=== Work to complete ===
Your reply should hold exactly the lines from the one that contains "Si 4.111 5.214 15.552" through the end of the data. Repeat them word for word.

=== Data in this exercise ===
Relaxed surfaces of ScCo3Si2 (P6/mmm)

Miller indices refer to the conventional cell with roughly a = 5.0 Å, c = 3.5 Å. A slab's termination, or an adsorbate's site, needn't be the most stable one. Unless it was free, the lattice is the bulk crystal's, which may come from another functional.

A (10-11) slab (30 Co, 10 Sc and 20 Si atoms), relaxed in r2SCAN with the first 18 atoms held:
60
Lattice="4.9919 0 0 0 11.1192 0 0 0 28.4912" pbc="T T F"
Si 2.496 1.077 12.433
Si 0 6.637 12.433
Co 2.496 3.297 12.886
Co 0 8.857 12.886
Si 2.496 5.517 13.34
Si 0 11.076 13.34
Co 1.248 1.616 14.246
Co 3.744 1.616 14.246
Sc 0 4.396 14.246
Co 1.248 7.176 14.246
Co 3.744 7.176 14.246
Sc 2.496 9.956 14.246
Si 2.496 3.275 15.152
Si 0 8.835 15.152
Co 2.496 5.495 15.605
Co 0 11.055 15.605
Si 0 2.155 16.058
Si 2.496 7.715 16.058
Co 2.496 10.033 7.625
Si 2.496 1.107 7.889
Si 0 6.811 7.89
Co 1.295 8.336 8.821
Co 3.697 8.336 8.821
Co 1.181 2.64 8.913
Co 3.811 2.64 8.913
Sc 0 0.073 8.956
Sc 2.496 5.862 9.076
Si 0 4.447 9.595
Si 2.496 10.023 9.77
Co 2.496 1.104 10.213
Co 0 6.643 10.161
Si 2.496 3.364 10.57
Si 0 8.872 10.593
Co 1.241 4.98 11.502
Co 3.751 4.98 11.502
Co 1.239 10.532 11.538
Co 3.752 10.532 11.538
Sc 0 2.256 11.565
Sc 2.496 7.85 11.638
Sc 2.496 0.976 16.927
Sc 0 6.501 16.853
Co 1.256 3.819 16.953
Co 3.735 3.819 16.953
Co 1.255 9.372 16.989
Co 3.737 9.372 16.989
Si 2.496 5.48 17.898
Si 0 10.988 17.921
Co 0 2.128 18.278
Co 2.496 7.709 18.331
Si 0 4.329 18.721
Si 2.496 9.904 18.896
Sc 0 8.49 19.415
Sc 2.496 3.159 19.535
Co 1.315 0.592 19.578
Co 3.677 0.592 19.578
Co 1.201 6.015 19.67
Co 3.791 6.015 19.67
Si 0 2.125 20.602
Si 2.496 7.541 20.602
Co 0 4.319 20.866

A (21-31) slab (42 Co, 14 Sc and 28 Si atoms), relaxed in r2SCAN with the first 30 atoms held:
84
Lattice="8.5906 0 0 -2.7893 11.8649 0 0 0 25.2617" pbc="T T F"
Co 2.148 1.575 11.151
Co 6.443 1.575 11.151
Sc 1.45 4.541 11.151
Co 0.753 7.508 11.151
Co 5.048 7.508 11.151
Sc 0.056 10.474 11.151
Si 0 2.1 11.644
Si -1.395 8.033 11.644
Co 7.168 3.846 11.891
Co 5.774 9.778 11.891
Si 5.746 5.591 12.137
Si 4.351 11.524 12.137
Co 0.697 0.184 12.631
Co 4.993 0.184 12.631
Sc 4.295 3.15 12.631
Co -0.697 6.117 12.631
Co 3.598 6.117 12.631
Sc 2.901 9.083 12.631
Si 2.845 0.709 13.124
Si 1.45 6.642 13.124
Co 1.422 2.455 13.371
Co 0.028 8.387 13.371
Si 0 4.2 13.618
Si -1.395 10.133 13.618
Sc 7.14 1.759 14.111
Co 2.148 4.725 14.111
Co 6.443 4.725 14.111
Sc 5.746 7.692 14.111
Co 0.753 10.658 14.111
Co 5.048 10.658 14.111
Si 7.418 3.971 7.61
Si -2.421 10.489 7.624
Co -0.005 0.913 7.827
Co 5.358 4.383 8.294
Si 3.116 4.873 8.324
Co 4.049 10.505 8.308
Si 1.801 10.839 8.344
Sc 6.036 1.377 8.423
Co 0.891 4.291 8.412
Co -0.376 10.237 8.426
Sc 4.484 7.307 8.478
Co 2.927 0.492 9.049
Si 1.42 2.217 9.058
Co 1.53 6.427 9.057
Si -0.002 8.183 9.16
Co 2.12 8.958 9.547
Co 6.406 8.976 9.496
Co 7.842 2.922 9.615
Co 3.467 3.038 9.62
Sc -1.288 5.77 9.775
Sc -2.693 11.792 9.946
Si 5.649 3.476 10.249
Si 4.259 9.427 10.226
Co 4.252 5.292 10.358
Co 2.855 11.211 10.399
Si 4.299 1.152 10.655
Si 2.891 7.077 10.684
Si 4.305 5.156 14.578
Si 2.897 11.081 14.606
Co 4.341 1.022 14.863
Co 2.944 6.941 14.903
Si 2.937 2.806 15.036
Si 1.547 8.757 15.013
Sc 1.298 0.441 15.316
Sc -0.106 6.463 15.486
Co 3.729 9.195 15.642
Co -0.646 9.311 15.647
Co 5.076 3.275 15.715
Co 0.79 3.257 15.765
Si 7.198 4.05 16.101
Co 5.666 5.806 16.205
Si 5.776 10.016 16.203
Co 4.269 11.741 16.212
Co 7.572 1.996 16.836
Sc 2.712 4.926 16.784
Sc 1.16 10.856 16.839
Si 5.395 1.394 16.917
Si 4.08 7.36 16.938
Co 6.305 7.942 16.85
Co 3.147 1.728 16.954
Co 1.838 7.85 16.967
Co -1.39 11.32 17.435
Si 1.026 1.744 17.637
Si -0.222 8.262 17.651

A (20-21) slab (18 Co, 6 Sc and 12 Si atoms), relaxed in r2SCAN with the first 14 atoms held:
36
Lattice="4.9919 0 0 2.4959 8.22 0 0 0 25.318" pbc="T T F"
Si 2.496 2.215 10.514
Sc 4.992 5.946 11.127
Si 4.992 1.457 11.74
Co 1.248 3.323 12.046
Co 3.744 3.323 12.046
Co 2.496 7.433 12.046
Si 2.496 5.189 12.353
Sc 2.496 0.7 12.965
Si 4.992 4.431 13.578
Co 4.992 2.186 13.885
Co 3.744 6.296 13.885
Co 6.24 6.296 13.885
Si 2.496 8.162 14.191
Sc 2.496 3.673 14.804
Sc 4.992 0.318 7.861
Si 2.496 3.795 7.961
Co 2.496 1.619 8.394
Co 3.803 5.606 8.496
Co 6.181 5.606 8.496
Si 4.992 7.544 8.478
Sc 4.992 3.206 9.405
Si 2.496 6.68 9.94
Co 1.252 0.334 10.182
Co 3.74 0.334 10.182
Co 2.496 4.438 10.2
Si 4.992 7.378 15.401
Co 1.255 1.038 15.729
Co 3.737 1.038 15.729
Co 4.992 5.133 15.68
Si 4.992 2.842 16.192
Sc 2.496 6.536 16.537
Si 2.496 2.182 17.287
Co 1.346 4.165 17.406
Co 3.646 4.165 17.406
Co 4.992 8.078 17.472
Si 4.992 5.905 17.894

A (30-31) slab (48 Co, 16 Sc and 32 Si atoms), relaxed in r2SCAN with the first 26 atoms held:
96
Lattice="4.9919 0 0 0 22.6865 0 0 0 25.5582" pbc="T T F"
Co 2.496 8.08 11.447
Co 0 19.423 11.447
Si 0 2.133 12.113
Co 1.248 4.024 12.113
Co 3.744 4.024 12.113
Si 2.496 5.915 12.113
Sc 0 9.696 12.113
Si 2.496 13.477 12.113
Co 1.248 15.367 12.113
Co 3.744 15.367 12.113
Si 0 17.258 12.113
Sc 2.496 21.039 12.113
Co 2.496 11.312 12.779
Co 0 22.655 12.779
Sc 2.496 1.584 13.445
Si 0 5.365 13.445
Co 1.248 7.256 13.445
Co 3.744 7.256 13.445
Si 2.496 9.146 13.445
Sc 0 12.928 13.445
Si 2.496 16.709 13.445
Co 1.248 18.599 13.445
Co 3.744 18.599 13.445
Si 0 20.49 13.445
Co 0 3.2 14.111
Co 2.496 14.543 14.111
Co 2.496 21.165 7.562
Si 0 15.109 8.043
Si 2.496 3.691 8.066
Si 2.496 18.943 8.051
Si 0 7.453 8.239
Co 1.18 5.534 8.275
Co 3.812 5.534 8.275
Co 1.331 16.958 8.27
Co 3.661 16.958 8.27
Sc 0 0.041 8.392
Sc 2.496 11.737 8.477
Co 2.496 1.629 8.76
Co 0 13.049 8.803
Si 2.496 7.082 9.257
Si 0 10.853 9.33
Si 0 18.431 9.298
Si 2.496 22.189 9.446
Sc 0 3.404 9.52
Co 1.199 8.932 9.472
Co 3.793 8.932 9.472
Co 1.263 20.277 9.472
Co 3.729 20.277 9.472
Sc 2.496 14.872 9.564
Co 2.496 4.885 10.146
Co 0 16.229 10.134
Si 2.496 2.689 10.739
Co 1.241 0.798 10.781
Co 3.751 0.798 10.781
Sc 0 6.477 10.834
Si 2.496 10.244 10.796
Co 1.245 12.139 10.788
Co 3.746 12.139 10.788
Si 0 14.04 10.776
Sc 2.496 17.916 10.78
Si 0 21.57 10.842
Sc 2.496 4.803 14.724
Si 2.496 12.396 14.716
Si 0 1.036 14.762
Si 0 8.591 14.82
Co 1.255 10.482 14.777
Co 3.737 10.482 14.777
Sc 0 16.051 14.778
Si 2.496 19.926 14.782
Co 1.251 21.828 14.771
Co 3.741 21.828 14.771
Co 0 6.395 15.412
Co 2.496 17.737 15.424
Sc 2.496 7.876 16.038
Sc 0 19.095 15.994
Co 1.297 2.348 16.087
Co 3.695 2.348 16.087
Si 0 11.777 16.112
Co 1.233 13.689 16.086
Co 3.759 13.689 16.086
Si 2.496 0.426 16.228
Si 0 4.197 16.301
Si 2.496 15.535 16.26
Co 0 9.651 16.798
Co 2.496 20.917 16.755
Sc 0 22.229 17.081
Sc 2.496 11.239 17.166
Si 2.496 3.827 17.319
Co 1.316 5.746 17.283
Co 3.676 5.746 17.283
Co 1.165 17.008 17.288
Co 3.827 17.008 17.288
Si 0 7.589 17.492
Si 0 15.023 17.508
Si 2.496 18.858 17.516
Co 0 12.801 17.996

A (21-31) slab (21 Co, 7 Sc and 14 Si atoms), relaxed in r2SCAN with the first 16 atoms held:
42
Lattice="6.0942 0 0 1.9659 8.3626 0 0 0 25.015" pbc="T T F"
Si 6.055 4.422 10.657
Sc 2.005 2.451 11.151
Co 5.052 2.451 11.151
Co 6.035 6.632 11.151
Si 4.05 0.481 11.644
Co 3.991 7.858 11.891
Si 1.966 6.873 12.137
Co 6.075 0.721 12.631
Sc 4.01 4.902 12.631
Co 7.057 4.902 12.631
Si 6.055 2.932 13.124
Co 4.03 1.947 13.371
Si 2.005 0.961 13.618
Co 1.986 3.172 14.111
Co 2.969 7.353 14.111
Sc 6.016 7.353 14.111
Si 4.108 7.952 7.613
Co 4.31 0.264 7.663
Co 2.895 6.179 8.252
Co 2.05 1.714 8.364
Sc 6.139 6.08 8.433
Si 2.103 4.014 8.481
Si 4.155 2.068 9.002
Co 6.264 2.912 9.029
Co 4.048 4.236 9.633
Co 3.082 0.026 9.702
Sc 0.059 0.105 9.704
Si 3.981 6.427 10.175
Co 1.968 5.385 10.393
Si 1.982 5.4 14.541
Co 6.066 4.439 14.873
Si 4.04 3.363 15.105
Sc 6.04 1.316 15.471
Co 2.936 1.394 15.632
Co 3.962 5.581 15.618
Co 1.83 6.883 16.216
Si 3.947 7.747 16.185
Sc 1.849 3.861 16.785
Si 5.922 5.916 16.751
Co 6.109 8.169 16.832
Co 5.101 3.837 16.992
Si 4.204 1.951 17.47

A (30-31) slab (24 Co, 8 Sc and 16 Si atoms), relaxed in r2SCAN with the first 18 atoms held:
48
Lattice="4.9919 0 0 2.4959 11.3432 0 0 0 24.892" pbc="T T F"
Co 1.248 0.792 10.781
Co 3.744 0.792 10.781
Si 2.496 2.683 10.781
Sc 4.992 6.464 10.781
Si 2.496 10.245 10.781
Co 2.496 8.08 11.447
Si 4.992 2.133 12.113
Co 1.248 4.024 12.113
Co 3.744 4.024 12.113
Si 2.496 5.915 12.113
Sc 4.992 9.696 12.113
Co 2.496 11.312 12.779
Sc 2.496 1.584 13.445
Si 4.992 5.365 13.445
Co 3.744 7.256 13.445
Co 6.24 7.256 13.445
Si 2.496 9.146 13.445
Co 4.992 3.2 14.111
Co 4.992 9.795 7.552
Si 2.496 3.75 8.059
Si 4.992 7.569 8.059
Co 3.83 5.587 8.29
Co 6.153 5.587 8.29
Sc 4.992 0.06 8.362
Co 2.496 1.677 8.771
Si 2.496 7.079 9.302
Si 4.992 10.861 9.416
Sc 4.992 3.391 9.515
Co 3.761 8.929 9.457
Co 6.222 8.929 9.457
Co 2.496 4.872 10.144
Sc 2.496 4.766 14.705
Si 4.992 1.04 14.754
Si 4.992 8.59 14.78
Co 3.746 10.491 14.765
Co 6.238 10.491 14.765
Co 4.992 6.402 15.423
Sc 2.496 7.775 15.994
Co 1.294 2.358 16.082
Co 3.698 2.358 16.082
Si 2.496 0.448 16.214
Si 4.992 4.211 16.29
Co 4.992 9.612 16.744
Sc 2.496 10.913 17.08
Si 2.496 3.824 17.317
Co 1.312 5.737 17.305
Co 3.679 5.737 17.305
Si 4.992 7.583 17.518

A (21-32) slab (27 Co, 9 Sc and 18 Si atoms), relaxed in r2SCAN with the first 21 atoms held:
54
Lattice="6.0942 0 0 2.0837 10.3708 0 0 0 25.4437" pbc="T T F"
Si 2.044 1.992 10.832
Co 6.114 2.988 11.031
Co 4.109 8.173 11.031
Si 4.089 3.984 11.23
Co 3.086 5.976 11.628
Sc 6.133 5.976 11.628
Si 2.084 7.968 12.026
Co 2.064 3.779 12.224
Co 6.153 8.964 12.224
Si 4.128 9.96 12.423
Co 1.042 1.581 12.821
Sc 4.089 1.581 12.821
Si 6.133 3.573 13.219
Co 4.109 4.569 13.418
Co 2.103 9.755 13.418
Si 2.084 5.565 13.617
Sc 4.128 7.557 14.015
Co 7.175 7.557 14.015
Si 6.173 9.549 14.413
Co 2.064 0.174 14.612
Co 6.153 5.36 14.612
Si 1.857 6.909 7.498
Co 3.853 6.037 7.69
Co 6.113 0.479 7.787
Co 7.161 8.885 8.18
Si 3.939 0.521 8.286
Sc 4.001 8.762 8.291
Co 1.901 1.299 8.732
Si 6.042 2.492 8.721
Co 6.097 6.533 8.652
Sc 1.973 4.513 9.304
Co 5.192 4.459 9.278
Co 4.051 2.225 9.795
Si 4.135 6.37 9.758
Co 2.091 7.348 9.798
Si 6.154 8.314 10.065
Sc 5.998 0.075 10.428
Co 5.167 10.347 10.397
Si 6.13 1.224 14.765
Sc 2.208 3.079 15.111
Co 5.075 3.187 15.257
Si 4.111 5.214 15.552
Co 4.175 0.904 15.844
Co 2.053 6.154 15.824
Si 6.185 7.142 16.091
Sc 2.261 9.093 16.233
Co 5.041 9.047 16.3
Si 2.24 0.731 16.927
Co 6.398 1.795 16.864
Co 4.086 6.995 16.873
Sc 6.258 4.542 17.246
Si 4.277 2.513 17.367
Co 3.162 4.442 17.354
Si 2.294 6.394 18.04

=== Result of the exercise ===
Si 4.111 5.214 15.552
Co 4.175 0.904 15.844
Co 2.053 6.154 15.824
Si 6.185 7.142 16.091
Sc 2.261 9.093 16.233
Co 5.041 9.047 16.3
Si 2.24 0.731 16.927
Co 6.398 1.795 16.864
Co 4.086 6.995 16.873
Sc 6.258 4.542 17.246
Si 4.277 2.513 17.367
Co 3.162 4.442 17.354
Si 2.294 6.394 18.04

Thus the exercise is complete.